▸ **Exercise objective**: Check each line of the entries below for the string "RhCl" and state how many lines have it, with no other text.
━━━━━ Supplied data
Computed values

formation of Al(SiH2F)F2 from AlF3 and SiH2 via gas-phase insertion by PW6B95-D3(BJ)//ωB97X-D3(BJ) -> enthalpy change of the reaction at 298 K -183.9 kJ mol⁻¹
gas-phase reaction AlBr2I → AlBr2 + I by r²SCAN+rVV10//PBE0-D3(BJ) (remark: not checked against measurements) -> reaction enthalpy ΔrH at T = 298 K 317.1 kJ mol⁻¹
gas-phase reaction Cu(hfac)2 → Cu(CF3C(O)CHCO)(hfac) + CF3, hfac: hexafluoroacetylacetonate by optB88-vdW//PBE0-D3(BJ) (remark: not checked against measurements) -> reaction enthalpy ΔrH at T = 298 K 268.1 kJ mol⁻¹
gas-phase protolysis Pt(MeCp)(CH3)3 + N2H4 → Pt(NH2NH)(MeCp)(CH3)2 + CH4 by PW6B95-D3(BJ)//ωB97X-D3(BJ) (remark: the same calculation in ωB97M-V missed its lab check on transition metals' reaction enthalpies) -> enthalpy change of the reaction at 298 K -8.0 kJ mol⁻¹
exchange reaction Zn(CH3)2(g) + AlH3(g) → ZnH(CH3)(g) + AlH2(CH3)(g) by PW6B95-D3(BJ)//ωB97X-D3(BJ) (remark: not checked against measurements) -> enthalpy change of the reaction at 298 K -16.7 kJ mol⁻¹
gas-phase reaction Ti(OiPr)4 → Ti(OH)(OiPr)3 + propene by PBE0-D3(BJ) (remark: not checked against measurements) -> reaction enthalpy ΔHr at T = 298 K 81.7 kJ mol⁻¹, ΔS_rxn at 298 K and 1 bar 190 J/(mol K)
the gas-phase oxidative addition Ir(acac)(CO) + HCl → IrH(acac)Cl(CO), acac: acetylacetonate by PW6B95-D3(BJ)//ωB97X-D3(BJ) (remark: the same calculation in ωB97M-V missed its lab check on transition metals' reaction enthalpies) -> enthalpy change of the reaction at 298 K -194.4 kJ mol⁻¹
the gas-phase reaction Pt(MeCp)(CH3)3 → Pt(CH3)2 + cyclo[C(CH3)CHCH(CH3)CHCH] by r²SCAN-D4//PBE0-D3(BJ) (remark: not checked against measurements) -> reaction enthalpy ΔrH at T = 298 K 150.5 kJ mol⁻¹
gas-phase reaction CH3C(O)OH + Si(CH3)(OSiH3)3 → CH4 + Si(OSiH3)3(OC(O)(CH3)), second reactant: a molecular model of a methyl; surface modeled: a low-k organosilicate by r²SCAN-D4//ωB97X-D3(BJ) (remark: not checked against measurements) -> enthalpy change of the reaction at 298 K -109.7 kJ mol⁻¹
the gas-phase reaction YH3 + H2O → YH2(OH) + H2 by ωB97M-V//PBE0-D3(BJ) (remark: not checked against measurements) -> reaction enthalpy ΔHr at T = 298 K -188.2 kJ mol⁻¹, free energy change ΔG for the reaction at 298 K, 1 bar -185 kJ mol⁻¹, free energy change ΔG for the reaction at 500 K, 1 bar -183 kJ mol⁻¹, free energy change ΔG for the reaction at 700 K, 1 bar -183 kJ mol⁻¹
gas-phase reaction BH2(OiPr) → BH + iPrOH by CCSD(T)//PBE0-D3(BJ) (remark: not checked against measurements) -> reaction enthalpy ΔHr at T = 298 K 482.8 kJ mol⁻¹
gas-phase protolysis Rh(C2H4)2Cp + HCOOH → Rh(C2H4)2(HCOO) + CpH by ωB97M-V//ωB97X-D3(BJ) (remark: this method missed its lab check on transition metals' reaction enthalpies) -> enthalpy change of the reaction at 298 K 78.0 kJ mol⁻¹, Gibbs free energy change for the reaction at 100 °C and 1 bar 76.0 kJ mol⁻¹, Gibbs free energy change for the reaction at 200 °C and 1 bar 75.5 kJ mol⁻¹, Gibbs free energy change for the reaction at 300 °C and 1 bar 75.1 kJ mol⁻¹, Gibbs free energy change for the reaction at 400 °C and 1 bar 74.7 kJ mol⁻¹
gas-phase reaction B(NEt2)3 + H2O → B(NEt2)2(OH) + HNEt2 by CCSD(T)//PBE0-D3(BJ) (remark: not checked against measurements) -> reaction enthalpy ΔHr at T = 298 K -28.8 kJ mol⁻¹
gas-phase reaction Mo(NMe2)6 + NH3 → Mo(NH2)(NMe2)5 + HNMe2 by ωB97M(2)//PBE0-D3(BJ) (remark: not checked against measurements) -> reaction enthalpy ΔHr at T = 298 K 27.4 kJ mol⁻¹
the gas-phase reaction Al(CH3CH(CH3)O)(C2H5)2 → Al(CH3CH(CH3)O)(C2H5)(CH2) + CH3 by ωB97M-V//PBE0-D3(BJ) (remark: not checked against measurements) -> reaction enthalpy ΔrH at T = 298 K 346.0 kJ mol⁻¹
gas-phase reaction SiCl3N(CH3)2 → SiCl3N(CH2)(CH3) + H by r²SCAN-D4//PBE0-D3(BJ) (remark: not checked against measurements) -> reaction enthalpy ΔrH at T = 298 K 371.7 kJ mol⁻¹
gas-phase reaction HF + cyclo[OSiH2OSiH2OSiH2OSiH2] → HOSiH2OSiH2OSiH2OSiH2F, second reactant: a molecular model of a siloxane ring of four Si; surface modeled: silica by ωB97M-V//ωB97X-D3(BJ) (remark: not checked against measurements) -> enthalpy change of the reaction at 298 K -41.1 kJ mol⁻¹, Gibbs free energy change for the reaction at 100 °C and 1 bar 0.4 kJ mol⁻¹, Gibbs free energy change for the reaction at 200 °C and 1 bar 12.2 kJ mol⁻¹, Gibbs free energy change for the reaction at 300 °C and 1 bar 23.9 kJ mol⁻¹, Gibbs free energy change for the reaction at 400 °C and 1 bar 35.7 kJ mol⁻¹
gas-phase ligand exchange CoCp2 + AlH3 → CoHCp + AlH2Cp by ωB97M-V//ωB97X-D3(BJ) (remark: not checked against measurements) -> enthalpy change of the reaction at 298 K 71.0 kJ mol⁻¹, Gibbs free energy change for the reaction at 100 °C and 1 bar 48.3 kJ mol⁻¹, Gibbs free energy change for the reaction at 200 °C and 1 bar 41.7 kJ mol⁻¹, Gibbs free energy change for the reaction at 300 °C and 1 bar 35.0 kJ mol⁻¹, Gibbs free energy change for the reaction at 400 °C and 1 bar 28.3 kJ mol⁻¹
gas-phase reaction SiMe3(NEt2) → SiHMe3 + EtN=CHMe by r²SCAN-D4//PBE0-D3(BJ) (remark: not checked against measurements) -> reaction enthalpy ΔHr at T = 298 K 124.1 kJ mol⁻¹
the gas-phase reaction CoI2 → Co + I2 by r²SCAN+rVV10//PBE0-D3(BJ) (remark: not checked against measurements; spin-orbit coupling is treated only roughly) -> reaction enthalpy ΔrH at T = 298 K 424.6 kJ mol⁻¹
gas-phase reaction Ir(acac)3 + NH3 → Ir(NH2)(acac)2 + Hacac, acac: acetylacetonato by ωB97M(2)//PBE0-D3(BJ) (remark: not checked against measurements) -> reaction enthalpy ΔHr at T = 298 K 145.6 kJ mol⁻¹
gas-phase reaction HfCl4 + cyclo[OSiH2OSiH2] → Hf(OSiH2OSiH2Cl)Cl3, second reactant: a molecular model of a siloxane ring of two Si; surface modeled: silica by ωB97M-V//ωB97X-D3(BJ) (remark: not checked against measurements; the new group bends back onto the metal, which a surface may not allow) -> enthalpy change of the reaction at 298 K -135.5 kJ mol⁻¹, Gibbs free energy change for the reaction at 100 °C and 1 bar -83.9 kJ mol⁻¹, Gibbs free energy change for the reaction at 200 °C and 1 bar -68.9 kJ mol⁻¹, Gibbs free energy change for the reaction at 300 °C and 1 bar -53.9 kJ mol⁻¹, Gibbs free energy change for the reaction at 400 °C and 1 bar -38.9 kJ mol⁻¹
gas-phase reaction InEt2(hmds) + HF → InEtF(hmds) + C2H6, hmds: bis(trimethylsilyl)amido by ωB97M(2)//PBE0-D3(BJ) (remark: not checked against measurements) -> reaction enthalpy ΔHr at T = 298 K -108.7 kJ mol⁻¹
gas-phase reaction Si2Cl6 + H2O → Si(SiCl3)Cl2(OH) + HCl by r²SCAN-D4//PBE0-D3(BJ) -> reaction enthalpy ΔHr at T = 298 K -13.9 kJ mol⁻¹
gas-phase reaction SiMe2Cl2 + NH3 → SiMeCl2(NH2) + CH4 by ωB97M-V//PBE0-D3(BJ) -> reaction enthalpy ΔHr at T = 298 K -58.2 kJ mol⁻¹, free energy change ΔG for the reaction at 298 K, 1 bar -59 kJ mol⁻¹, free energy change ΔG for the reaction at 500 K, 1 bar -60 kJ mol⁻¹, free energy change ΔG for the reaction at 700 K, 1 bar -60 kJ mol⁻¹
gas-phase protolysis Ir(acac)(CO)2 + H2O2 → Ir(OOH)(CO)2 + Hacac, Hacac: acetylacetone (enol), acac: acetylacetonate by PBE0-D3(BJ)//ωB97X-D3(BJ) (remark: the same calculation in ωB97M-V missed its lab check on transition metals' reaction enthalpies) -> enthalpy change of the reaction at 298 K 100.7 kJ mol⁻¹
the gas-phase insertion TiI4 + SiF2 → Ti(SiF2I)I3 by PBE0-D3(BJ)//ωB97X-D3(BJ) (remark: the same calculation in ωB97M-V missed its lab check on transition metals' reaction enthalpies; the bond is only partly broken in the product) -> enthalpy change of the reaction at 298 K -67.4 kJ mol⁻¹
gas-phase reaction RhCl(PF3)2 + NH3 → Rh(NH2)(PF3)2 + HCl by ωB97M-V//PBE0-D3(BJ) (remark: not checked against measurements) -> reaction enthalpy ΔHr at T = 298 K 89.9 kJ mol⁻¹, free energy change ΔG for the reaction at 298 K, 1 bar 94 kJ mol⁻¹, free energy change ΔG for the reaction at 500 K, 1 bar 96 kJ mol⁻¹, free energy change ΔG for the reaction at 700 K, 1 bar 98 kJ mol⁻¹
gas-phase reaction SiBr2(CH3)2 → SiBr(CH2)(CH3) + HBr by CCSD(T)//PBE0-D3(BJ) (remark: not checked against measurements) -> reaction enthalpy ΔrH at T = 298 K 319.9 kJ mol⁻¹
the gas-phase reaction TaCl4(NHEt) → TaHCl4 + HN=CHMe by PBE0-D3(BJ) (remark: not checked against measurements) -> reaction enthalpy ΔHr at T = 298 K 209.0 kJ mol⁻¹, ΔS_rxn at 298 K and 1 bar 169 J/(mol K)
gas-phase reaction TeH(OEt) → TeH(OH) + C2H4 by CCSD(T)//PBE0-D3(BJ) (remark: not checked against measurements) -> reaction enthalpy ΔHr at T = 298 K 60.0 kJ mol⁻¹
bimolecular oxidative-addition reaction between RhCl(CO)(g) and SiH4(g) producing RhH(SiH3)Cl(CO)(g) by ωB97M-V//ωB97X-D3(BJ) (remark: this method missed its lab check on transition metals' reaction enthalpies) -> enthalpy change of the reaction at 298 K -156.8 kJ mol⁻¹, Gibbs free energy change for the reaction at 100 °C and 1 bar -108.0 kJ mol⁻¹, Gibbs free energy change for the reaction at 200 °C and 1 bar -95.0 kJ mol⁻¹, Gibbs free energy change for the reaction at 300 °C and 1 bar -82.2 kJ mol⁻¹, Gibbs free energy change for the reaction at 400 °C and 1 bar -69.6 kJ mol⁻¹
━━━━━━━━━━
▸ **Response area**: 2